From the data below, please reproduce exactly everything from the line that contains "Hf3InPd (P21/m) by" down to the line that contains "Predictions of a", with both ends included.

Data extracts
***
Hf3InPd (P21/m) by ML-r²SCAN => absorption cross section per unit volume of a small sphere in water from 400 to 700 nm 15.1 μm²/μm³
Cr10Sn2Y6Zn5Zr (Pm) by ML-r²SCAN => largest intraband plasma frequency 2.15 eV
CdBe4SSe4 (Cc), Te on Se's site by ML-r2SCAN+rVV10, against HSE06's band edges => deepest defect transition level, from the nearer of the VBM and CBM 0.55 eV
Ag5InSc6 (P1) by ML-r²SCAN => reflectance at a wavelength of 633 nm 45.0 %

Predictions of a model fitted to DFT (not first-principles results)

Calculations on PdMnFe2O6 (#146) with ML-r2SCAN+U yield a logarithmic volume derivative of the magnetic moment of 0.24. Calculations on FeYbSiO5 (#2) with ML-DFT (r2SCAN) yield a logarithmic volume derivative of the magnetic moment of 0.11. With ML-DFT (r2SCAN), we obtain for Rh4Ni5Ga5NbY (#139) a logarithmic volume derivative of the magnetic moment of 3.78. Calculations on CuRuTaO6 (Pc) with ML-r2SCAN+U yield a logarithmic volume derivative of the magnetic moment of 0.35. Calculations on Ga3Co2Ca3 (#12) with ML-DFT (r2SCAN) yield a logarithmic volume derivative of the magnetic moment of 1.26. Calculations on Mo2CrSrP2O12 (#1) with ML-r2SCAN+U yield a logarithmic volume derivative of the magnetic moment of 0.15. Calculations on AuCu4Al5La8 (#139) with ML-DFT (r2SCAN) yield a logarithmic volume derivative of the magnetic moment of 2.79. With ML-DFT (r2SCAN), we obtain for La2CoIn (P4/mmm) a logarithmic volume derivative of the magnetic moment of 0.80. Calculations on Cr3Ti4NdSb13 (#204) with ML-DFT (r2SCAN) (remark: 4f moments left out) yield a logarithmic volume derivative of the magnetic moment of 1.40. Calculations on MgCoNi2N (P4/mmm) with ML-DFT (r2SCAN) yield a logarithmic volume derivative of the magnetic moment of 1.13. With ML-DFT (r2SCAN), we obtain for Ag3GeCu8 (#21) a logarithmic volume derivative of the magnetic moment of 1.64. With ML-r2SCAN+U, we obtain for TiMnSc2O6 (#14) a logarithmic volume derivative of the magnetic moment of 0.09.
***
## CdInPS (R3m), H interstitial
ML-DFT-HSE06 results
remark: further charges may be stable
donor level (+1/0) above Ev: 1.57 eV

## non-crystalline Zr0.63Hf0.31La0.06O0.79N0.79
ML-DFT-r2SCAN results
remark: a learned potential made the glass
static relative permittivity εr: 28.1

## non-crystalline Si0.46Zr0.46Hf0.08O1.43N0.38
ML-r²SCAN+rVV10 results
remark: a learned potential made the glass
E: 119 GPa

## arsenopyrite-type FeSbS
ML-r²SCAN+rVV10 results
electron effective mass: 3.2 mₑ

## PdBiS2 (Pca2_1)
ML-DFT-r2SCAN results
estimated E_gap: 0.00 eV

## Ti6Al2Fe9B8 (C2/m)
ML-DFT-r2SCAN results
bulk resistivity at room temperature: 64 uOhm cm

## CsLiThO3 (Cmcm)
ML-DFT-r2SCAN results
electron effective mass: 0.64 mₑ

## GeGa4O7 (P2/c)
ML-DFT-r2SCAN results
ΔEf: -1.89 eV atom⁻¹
***
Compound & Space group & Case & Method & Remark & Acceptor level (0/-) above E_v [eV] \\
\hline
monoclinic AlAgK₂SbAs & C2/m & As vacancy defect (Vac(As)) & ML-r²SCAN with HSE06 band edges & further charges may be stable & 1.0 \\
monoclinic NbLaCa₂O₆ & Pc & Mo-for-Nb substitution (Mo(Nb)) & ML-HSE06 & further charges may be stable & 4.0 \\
***
Your response
Hf3InPd (P21/m) by ML-r²SCAN => absorption cross section per unit volume of a small sphere in water from 400 to 700 nm 15.1 μm²/μm³
Cr10Sn2Y6Zn5Zr (Pm) by ML-r²SCAN => largest intraband plasma frequency 2.15 eV
CdBe4SSe4 (Cc), Te on Se's site by ML-r2SCAN+rVV10, against HSE06's band edges => deepest defect transition level, from the nearer of the VBM and CBM 0.55 eV
Ag5InSc6 (P1) by ML-r²SCAN => reflectance at a wavelength of 633 nm 45.0 %

Predictions of a model fitted to DFT (not first-principles results)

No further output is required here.